▶ **What the exercise asks**
Whenever the word "spin" occurs in a line of the material below, that line is counted. Report only the count.

------ Given records

Mg4RhAg (space group #12)
functional: ML-r2SCAN
density: 4.77 g/cm³

Ba2SmSbO6 (space group #14)
functional: ML-r2SCAN
elastic tensor component C13: 93 GPa

AcRuSi (space group #129)
functional: ML-r²SCAN+rVV10
resistivity scaling figure of merit ρλ for the best axis: 16.2 ×10⁻¹⁶ Ω m²

NaGaS3 (space group #14), T/K = 300
functional: ML-r²SCAN+rVV10
κL at 100 nm grain size: 0.73 W/(m K)

RbCeReN4 (space group #11)
functional: ML-r²SCAN + spin-orbit coupling
spin-splitting energy ΔE (CB): 0.0 meV

Nd2PdO4 (space group #64), neutral missing O atom (v(O))
functional: ML-r2SCAN
remark: 4f moments left out
change in total supercell magnetisation on introducing a vacancy: -0.001 Bohr magnetons

Y2WFeSi2P (space group #35)
functional: ML-r2SCAN
maximum integrated spin magnetization within an atomic sphere: 1.80 Bohr magnetons

Zr3Ti6PN (space group #12)
functional: ML-r2SCAN
remark: probably metallic, and in good metals electrons carry most of the heat
κph,min: 1.15 W/(m K)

------------

▶ **Answer below**
3